**What this task involves:** Each line from the one containing "With exchange and" to the end of the listing below must be retyped exactly, with no line left out and none added.
Start of Block
Machine-learning estimates, not calculations

Q: What does estimated HSE06 give for the interstitial Sb atom carrying total charge +5 in hafnon, HfSiO4?
A: The migration enthalpy is 1.97 eV.

Q: What does estimated HSE06 give for interstitial Be next to interstitial Cu in hexagonal BN (remark: shallow levels aren't counted)?
A: The +3/+1 level below the conduction band minimum is 3.93 eV.

Task: estimate the ML-HSE06 result for Mo on Ti's site next to interstitial Mn in anatase TiO2.
Answer: binding energy (positive if they attract) (Fermi level at the host's own trapped hole's level) -2.38 eV

Q: What does ML-HSE06 give for Al on Mo's site next to Y on Mo's site in 2H-MoS2 (space group P63/mmc) (remark: shallow levels aren't counted)?
A: The -3/-4 level, VBM-referenced is 1.36 eV.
A machine-learned model estimated all of the following values to approximate the stated functional; they are not calculations or measurements. Some random noise has been added.

The short answer is that the estimated HSE06 binding energy (drop in energy from two distant neutral defects to one neutral pair) for a substitutional In atom next to an interstitial F atom in Ge is about 0.6 eV.
Here the pairing energy (isolated neutral defects minus neutral pair, positive if bound) for the nearest-neighbour configuration of substitutional Na on the Ge site and an extra W atom between lattice sites in Ge (Fd-3m) is given by estimated HSE06 as 2.4 eV.
Note that the estimated HSE06 pair binding energy (energy of the isolated neutral defects minus that of the neutral pair) for the nearest-neighbour configuration of Cu at a site normally held by Ge and one Ga atom in place of a host Si atom in SiGe is 0.4 eV.
Question: For a defect pair in Ge (Fd-3m) with a single Cl atom replacing Ge next to interstitial Mn (remark: all defects neutral), what is the pairwise binding energy in estimated HSE06? Answer: 1.95 eV.
Estimated HSE06 | a vacancy with two Al on neighbouring lattice sites in germanium after capturing the F interstitial | neutral-interstitial binding energy | 3.68 eV
The neutral-interstitial binding energy for the N_i defect held at a vacancy with four C on neighbouring lattice sites in Si, according to estimated HSE06, is 2.1 eV.
If you need the capture energy (drop in energy on adding one neutral interstitial to the neutral cluster) for the vacancy-centred TeV cluster in Si (Fd-3m) after capturing an extra Cr atom between lattice sites, estimated HSE06 gives 2.75 eV.
In the case of the nearest-neighbour configuration of a single Zn atom replacing Si and a single Zn atom replacing Si in SiGe (F-43m), the pair binding strength (energy by which the neutral pair lies below its separate neutral constituents) from estimated HSE06 is 0.6 eV.
As for Ga on the Ge sublattice directly beside Ta on the Si sublattice in SiGe, ordered as zinc blende (the real alloy is random) (remark: all defects neutral), the pairwise binding energy with estimated HSE06 comes out at 0.9 eV.
Density functional theory with estimated HSE06 puts the cluster binding energy (isolated neutral vacancy and dopants minus the neutral cluster) for a vacancy with one Ge and one As on neighbouring lattice sites in Si (Fd-3m) at about 2.3 eV.
Estimated HSE06 binding energy (energy released when two neutral defects form a neutral pair) for SiGe, ordered as zinc blende (the real alloy is random) containing an extra O atom between lattice sites and one Sc atom in an interstitial position as nearest neighbours: 1.4 eV.
With exchange and correlation described by estimated HSE06, the defect-pair binding energy for the 1NN complex of a single vanadium interstitial with an interstitial Cu atom in Ge (Fd-3m) (remark: all defects neutral) is about 0.81 eV.
Q: What is the estimated HSE06 pair binding strength (energy by which the neutral pair lies below its separate neutral constituents) for Sn substituting for Ge with the Ca-on-Ge substitution as its nearest neighbour in germanium? A: 0.45 eV.
Estimated HSE06 predicts the neutral binding energy (referenced to the two isolated neutral defects, positive if pairing is favoured) for a single Al atom replacing Si immediately neighbouring In on the Ge sublattice in SiGe, ordered as zinc blende (the real alloy is random) to be 0.01 eV.
Estimated HSE06 | the 1NN complex of Na occupying one Si site with H at an interstitial site in SiGe, ordered as zinc blende (the real alloy is random) | binding energy (neutral pair relative to its separate neutral parts, positive if bound) | 2.06 eV
For a complex of Sc occupying one Ge site and a single La atom replacing Ge at nearest-neighbour separation in SiGe, estimated HSE06 gives the association energy (energy released on pairing, with all species neutral) as 1.3 eV.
End of Block
**Solution to this problem:**
With exchange and correlation described by estimated HSE06, the defect-pair binding energy for the 1NN complex of a single vanadium interstitial with an interstitial Cu atom in Ge (Fd-3m) (remark: all defects neutral) is about 0.81 eV.
Q: What is the estimated HSE06 pair binding strength (energy by which the neutral pair lies below its separate neutral constituents) for Sn substituting for Ge with the Ca-on-Ge substitution as its nearest neighbour in germanium? A: 0.45 eV.
Estimated HSE06 predicts the neutral binding energy (referenced to the two isolated neutral defects, positive if pairing is favoured) for a single Al atom replacing Si immediately neighbouring In on the Ge sublattice in SiGe, ordered as zinc blende (the real alloy is random) to be 0.01 eV.
Estimated HSE06 | the 1NN complex of Na occupying one Si site with H at an interstitial site in SiGe, ordered as zinc blende (the real alloy is random) | binding energy (neutral pair relative to its separate neutral parts, positive if bound) | 2.06 eV
For a complex of Sc occupying one Ge site and a single La atom replacing Ge at nearest-neighbour separation in SiGe, estimated HSE06 gives the association energy (energy released on pairing, with all species neutral) as 1.3 eV.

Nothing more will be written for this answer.